* Exercise:
The answer should be an exact repeat of the stretch of material below from the line containing "energy) 1.24 eV |" through the line containing "energy) -0.63 eV |".

■ ■ ■ ■

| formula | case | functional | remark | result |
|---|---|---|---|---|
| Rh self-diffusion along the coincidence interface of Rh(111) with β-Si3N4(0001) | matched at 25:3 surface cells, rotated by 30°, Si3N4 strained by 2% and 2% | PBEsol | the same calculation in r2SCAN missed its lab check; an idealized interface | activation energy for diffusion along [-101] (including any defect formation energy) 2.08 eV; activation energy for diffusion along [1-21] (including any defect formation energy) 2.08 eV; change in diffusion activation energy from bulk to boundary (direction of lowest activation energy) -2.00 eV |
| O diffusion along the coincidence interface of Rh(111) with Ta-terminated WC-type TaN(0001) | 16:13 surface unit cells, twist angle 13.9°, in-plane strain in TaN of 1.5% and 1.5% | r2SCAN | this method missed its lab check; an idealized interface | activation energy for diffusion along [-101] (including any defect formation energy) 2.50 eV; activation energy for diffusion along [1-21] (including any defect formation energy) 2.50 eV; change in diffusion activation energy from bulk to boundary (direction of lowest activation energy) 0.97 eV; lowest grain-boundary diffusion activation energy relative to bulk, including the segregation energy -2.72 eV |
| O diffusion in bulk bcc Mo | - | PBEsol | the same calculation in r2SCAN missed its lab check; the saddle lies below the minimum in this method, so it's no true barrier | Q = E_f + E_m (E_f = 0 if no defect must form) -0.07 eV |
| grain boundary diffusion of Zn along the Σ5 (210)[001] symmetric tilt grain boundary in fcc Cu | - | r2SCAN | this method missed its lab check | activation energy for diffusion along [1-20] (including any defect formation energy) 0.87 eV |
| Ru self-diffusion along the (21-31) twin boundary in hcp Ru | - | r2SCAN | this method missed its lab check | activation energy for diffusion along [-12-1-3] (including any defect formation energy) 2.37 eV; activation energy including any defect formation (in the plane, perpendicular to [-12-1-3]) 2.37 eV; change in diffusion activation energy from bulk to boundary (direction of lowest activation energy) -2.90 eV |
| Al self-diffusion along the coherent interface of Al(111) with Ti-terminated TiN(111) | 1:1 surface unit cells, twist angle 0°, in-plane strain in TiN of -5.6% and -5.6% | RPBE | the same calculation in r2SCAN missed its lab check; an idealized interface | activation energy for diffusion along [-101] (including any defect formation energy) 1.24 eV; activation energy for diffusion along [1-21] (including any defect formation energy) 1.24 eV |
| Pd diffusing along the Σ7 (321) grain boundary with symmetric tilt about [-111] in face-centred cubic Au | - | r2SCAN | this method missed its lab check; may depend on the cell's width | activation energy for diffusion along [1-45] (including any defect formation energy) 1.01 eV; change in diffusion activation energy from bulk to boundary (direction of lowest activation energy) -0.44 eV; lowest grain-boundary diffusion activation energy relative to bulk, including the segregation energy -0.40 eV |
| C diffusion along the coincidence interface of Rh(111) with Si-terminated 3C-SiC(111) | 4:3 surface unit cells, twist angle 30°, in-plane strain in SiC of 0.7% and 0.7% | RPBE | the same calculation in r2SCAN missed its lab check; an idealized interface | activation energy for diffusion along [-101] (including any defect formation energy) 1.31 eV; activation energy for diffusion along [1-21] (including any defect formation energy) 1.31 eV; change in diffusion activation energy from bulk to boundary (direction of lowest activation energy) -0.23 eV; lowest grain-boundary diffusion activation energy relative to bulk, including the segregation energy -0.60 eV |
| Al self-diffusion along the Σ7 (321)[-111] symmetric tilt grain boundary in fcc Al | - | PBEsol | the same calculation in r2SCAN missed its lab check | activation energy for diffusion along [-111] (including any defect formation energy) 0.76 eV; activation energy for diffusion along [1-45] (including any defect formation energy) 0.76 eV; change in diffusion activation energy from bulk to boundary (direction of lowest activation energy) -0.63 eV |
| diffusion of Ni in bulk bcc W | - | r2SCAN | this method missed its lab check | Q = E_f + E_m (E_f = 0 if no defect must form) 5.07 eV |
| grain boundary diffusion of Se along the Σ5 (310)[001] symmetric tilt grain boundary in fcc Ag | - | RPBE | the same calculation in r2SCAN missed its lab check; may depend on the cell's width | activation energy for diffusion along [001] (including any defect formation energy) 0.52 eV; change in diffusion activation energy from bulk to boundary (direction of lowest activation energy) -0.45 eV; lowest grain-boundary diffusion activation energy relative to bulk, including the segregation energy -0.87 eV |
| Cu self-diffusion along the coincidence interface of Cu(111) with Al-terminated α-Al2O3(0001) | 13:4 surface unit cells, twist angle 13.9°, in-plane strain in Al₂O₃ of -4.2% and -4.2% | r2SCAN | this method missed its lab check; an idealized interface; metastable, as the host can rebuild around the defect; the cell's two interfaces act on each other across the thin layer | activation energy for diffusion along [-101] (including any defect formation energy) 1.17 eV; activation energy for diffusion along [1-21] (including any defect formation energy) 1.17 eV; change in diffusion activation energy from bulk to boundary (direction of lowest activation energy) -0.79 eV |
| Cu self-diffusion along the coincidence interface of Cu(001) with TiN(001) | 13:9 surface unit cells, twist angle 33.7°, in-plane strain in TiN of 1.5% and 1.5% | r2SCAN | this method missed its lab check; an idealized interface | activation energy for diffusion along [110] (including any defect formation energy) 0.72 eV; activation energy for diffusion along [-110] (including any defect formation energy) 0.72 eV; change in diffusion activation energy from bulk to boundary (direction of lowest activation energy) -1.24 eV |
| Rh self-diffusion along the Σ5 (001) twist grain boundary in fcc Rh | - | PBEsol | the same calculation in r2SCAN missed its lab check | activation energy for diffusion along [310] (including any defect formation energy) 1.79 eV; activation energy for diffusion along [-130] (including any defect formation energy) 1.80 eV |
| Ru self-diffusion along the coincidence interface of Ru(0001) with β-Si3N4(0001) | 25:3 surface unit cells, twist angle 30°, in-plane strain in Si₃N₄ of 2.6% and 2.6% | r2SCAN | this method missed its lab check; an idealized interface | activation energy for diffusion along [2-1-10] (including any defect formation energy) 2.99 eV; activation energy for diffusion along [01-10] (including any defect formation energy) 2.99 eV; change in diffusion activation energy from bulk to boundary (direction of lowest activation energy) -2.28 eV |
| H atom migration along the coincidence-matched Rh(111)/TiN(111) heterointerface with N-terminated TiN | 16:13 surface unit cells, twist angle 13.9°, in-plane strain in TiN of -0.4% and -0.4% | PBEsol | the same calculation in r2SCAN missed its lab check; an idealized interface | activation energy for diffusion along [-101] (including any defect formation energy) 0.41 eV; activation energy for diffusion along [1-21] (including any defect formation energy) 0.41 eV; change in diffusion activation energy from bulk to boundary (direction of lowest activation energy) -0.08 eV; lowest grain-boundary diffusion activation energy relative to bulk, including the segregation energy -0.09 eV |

■ ■ ■ ■

* Expected answer:
| Al self-diffusion along the coherent interface of Al(111) with Ti-terminated TiN(111) | 1:1 surface unit cells, twist angle 0°, in-plane strain in TiN of -5.6% and -5.6% | RPBE | the same calculation in r2SCAN missed its lab check; an idealized interface | activation energy for diffusion along [-101] (including any defect formation energy) 1.24 eV; activation energy for diffusion along [1-21] (including any defect formation energy) 1.24 eV |
| Pd diffusing along the Σ7 (321) grain boundary with symmetric tilt about [-111] in face-centred cubic Au | - | r2SCAN | this method missed its lab check; may depend on the cell's width | activation energy for diffusion along [1-45] (including any defect formation energy) 1.01 eV; change in diffusion activation energy from bulk to boundary (direction of lowest activation energy) -0.44 eV; lowest grain-boundary diffusion activation energy relative to bulk, including the segregation energy -0.40 eV |
| C diffusion along the coincidence interface of Rh(111) with Si-terminated 3C-SiC(111) | 4:3 surface unit cells, twist angle 30°, in-plane strain in SiC of 0.7% and 0.7% | RPBE | the same calculation in r2SCAN missed its lab check; an idealized interface | activation energy for diffusion along [-101] (including any defect formation energy) 1.31 eV; activation energy for diffusion along [1-21] (including any defect formation energy) 1.31 eV; change in diffusion activation energy from bulk to boundary (direction of lowest activation energy) -0.23 eV; lowest grain-boundary diffusion activation energy relative to bulk, including the segregation energy -0.60 eV |
| Al self-diffusion along the Σ7 (321)[-111] symmetric tilt grain boundary in fcc Al | - | PBEsol | the same calculation in r2SCAN missed its lab check | activation energy for diffusion along [-111] (including any defect formation energy) 0.76 eV; activation energy for diffusion along [1-45] (including any defect formation energy) 0.76 eV; change in diffusion activation energy from bulk to boundary (direction of lowest activation energy) -0.63 eV |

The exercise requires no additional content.